#### WORK REQUIRED:
Each line of the records that includes "Immm" should be found and copied.

DATA SHOWN START

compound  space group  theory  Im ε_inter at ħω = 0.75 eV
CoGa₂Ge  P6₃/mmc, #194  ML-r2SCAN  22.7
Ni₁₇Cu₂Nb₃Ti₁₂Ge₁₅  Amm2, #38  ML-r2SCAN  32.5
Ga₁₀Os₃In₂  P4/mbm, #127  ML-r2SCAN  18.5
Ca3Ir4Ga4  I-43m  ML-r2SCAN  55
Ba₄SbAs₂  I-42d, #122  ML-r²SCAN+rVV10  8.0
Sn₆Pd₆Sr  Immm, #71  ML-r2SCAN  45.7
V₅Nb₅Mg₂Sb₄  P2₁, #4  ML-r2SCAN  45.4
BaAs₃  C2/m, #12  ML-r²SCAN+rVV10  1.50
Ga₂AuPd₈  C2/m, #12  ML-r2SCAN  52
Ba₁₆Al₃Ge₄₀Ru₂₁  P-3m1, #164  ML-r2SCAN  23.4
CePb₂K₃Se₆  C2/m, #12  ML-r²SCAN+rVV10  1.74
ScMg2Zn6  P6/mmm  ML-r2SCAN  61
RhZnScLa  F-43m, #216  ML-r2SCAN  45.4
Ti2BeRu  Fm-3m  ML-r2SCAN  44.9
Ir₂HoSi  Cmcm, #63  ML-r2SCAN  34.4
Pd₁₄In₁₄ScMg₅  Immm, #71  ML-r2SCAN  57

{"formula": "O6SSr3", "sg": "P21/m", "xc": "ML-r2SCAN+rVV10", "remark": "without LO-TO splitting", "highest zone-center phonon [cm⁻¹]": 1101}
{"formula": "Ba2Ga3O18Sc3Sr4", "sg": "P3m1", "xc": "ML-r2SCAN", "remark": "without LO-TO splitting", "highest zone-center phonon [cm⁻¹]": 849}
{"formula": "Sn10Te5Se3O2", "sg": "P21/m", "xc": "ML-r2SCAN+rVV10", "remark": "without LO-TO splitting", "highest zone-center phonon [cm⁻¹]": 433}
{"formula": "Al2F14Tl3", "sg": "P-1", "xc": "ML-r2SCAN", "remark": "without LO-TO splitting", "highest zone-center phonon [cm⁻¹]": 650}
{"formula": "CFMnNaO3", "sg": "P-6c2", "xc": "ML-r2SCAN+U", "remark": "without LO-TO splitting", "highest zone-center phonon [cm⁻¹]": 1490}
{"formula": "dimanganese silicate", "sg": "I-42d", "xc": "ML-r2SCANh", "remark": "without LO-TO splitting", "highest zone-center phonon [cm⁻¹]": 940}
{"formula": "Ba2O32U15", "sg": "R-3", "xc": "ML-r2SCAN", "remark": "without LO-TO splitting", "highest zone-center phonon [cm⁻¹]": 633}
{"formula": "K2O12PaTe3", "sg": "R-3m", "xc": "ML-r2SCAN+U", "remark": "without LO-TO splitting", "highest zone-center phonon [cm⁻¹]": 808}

DATA SHOWN END

#### ANSWER AREA:
Sn₆Pd₆Sr  Immm, #71  ML-r2SCAN  45.7
Pd₁₄In₁₄ScMg₅  Immm, #71  ML-r2SCAN  57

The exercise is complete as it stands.